▸ Work instruction: After the line containing "Task: estimate the DFT-r2SCAN result for AgFeZr2", write nothing more; before it, reproduce every line of the material below exactly, starting with the first.

(Records to process begins)

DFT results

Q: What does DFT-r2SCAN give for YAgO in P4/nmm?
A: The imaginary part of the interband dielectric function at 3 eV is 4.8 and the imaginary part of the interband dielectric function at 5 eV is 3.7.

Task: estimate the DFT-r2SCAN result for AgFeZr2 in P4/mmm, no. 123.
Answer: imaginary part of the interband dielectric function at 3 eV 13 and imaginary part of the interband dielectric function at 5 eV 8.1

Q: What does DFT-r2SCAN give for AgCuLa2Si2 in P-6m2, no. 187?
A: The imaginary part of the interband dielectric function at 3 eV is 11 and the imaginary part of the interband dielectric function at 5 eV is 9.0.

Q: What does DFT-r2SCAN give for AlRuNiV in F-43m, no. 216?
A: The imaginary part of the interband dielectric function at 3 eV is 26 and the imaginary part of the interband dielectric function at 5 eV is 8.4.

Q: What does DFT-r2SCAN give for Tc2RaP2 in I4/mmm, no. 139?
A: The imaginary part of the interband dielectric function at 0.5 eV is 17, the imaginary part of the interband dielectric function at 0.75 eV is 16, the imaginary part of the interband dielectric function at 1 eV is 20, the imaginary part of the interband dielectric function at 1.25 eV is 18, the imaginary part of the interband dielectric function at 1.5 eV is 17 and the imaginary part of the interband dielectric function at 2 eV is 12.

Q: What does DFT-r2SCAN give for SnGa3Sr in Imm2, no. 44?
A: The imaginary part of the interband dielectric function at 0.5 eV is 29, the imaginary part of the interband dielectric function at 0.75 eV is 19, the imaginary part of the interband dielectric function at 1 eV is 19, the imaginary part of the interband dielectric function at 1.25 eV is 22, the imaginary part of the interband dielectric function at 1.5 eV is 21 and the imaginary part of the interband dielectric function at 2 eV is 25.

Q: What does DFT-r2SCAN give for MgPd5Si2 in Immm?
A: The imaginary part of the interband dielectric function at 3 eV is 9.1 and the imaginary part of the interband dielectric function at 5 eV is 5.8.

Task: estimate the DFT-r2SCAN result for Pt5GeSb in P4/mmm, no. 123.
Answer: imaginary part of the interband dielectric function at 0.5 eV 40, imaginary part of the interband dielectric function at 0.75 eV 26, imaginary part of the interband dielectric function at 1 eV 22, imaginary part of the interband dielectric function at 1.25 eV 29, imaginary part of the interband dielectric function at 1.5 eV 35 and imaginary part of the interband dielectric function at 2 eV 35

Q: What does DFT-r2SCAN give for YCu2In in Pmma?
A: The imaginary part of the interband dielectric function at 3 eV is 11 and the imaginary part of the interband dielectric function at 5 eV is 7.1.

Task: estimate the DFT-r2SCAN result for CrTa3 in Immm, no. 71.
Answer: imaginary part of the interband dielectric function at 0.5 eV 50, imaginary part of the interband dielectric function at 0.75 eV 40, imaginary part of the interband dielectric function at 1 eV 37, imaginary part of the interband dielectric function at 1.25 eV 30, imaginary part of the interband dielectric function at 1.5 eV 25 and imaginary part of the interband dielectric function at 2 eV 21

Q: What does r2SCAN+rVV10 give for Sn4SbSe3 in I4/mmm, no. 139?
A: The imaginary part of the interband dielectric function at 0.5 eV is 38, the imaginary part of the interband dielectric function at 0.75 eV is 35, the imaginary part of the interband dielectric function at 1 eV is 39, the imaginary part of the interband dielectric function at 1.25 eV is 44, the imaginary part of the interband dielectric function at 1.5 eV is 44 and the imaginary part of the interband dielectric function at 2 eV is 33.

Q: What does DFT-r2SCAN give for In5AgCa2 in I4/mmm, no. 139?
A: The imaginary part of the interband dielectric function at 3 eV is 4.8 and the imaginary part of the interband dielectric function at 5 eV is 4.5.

(Records to process ends)

▸ Task output:
DFT results

Q: What does DFT-r2SCAN give for YAgO in P4/nmm?
A: The imaginary part of the interband dielectric function at 3 eV is 4.8 and the imaginary part of the interband dielectric function at 5 eV is 3.7.

Task: estimate the DFT-r2SCAN result for AgFeZr2 in P4/mmm, no. 123.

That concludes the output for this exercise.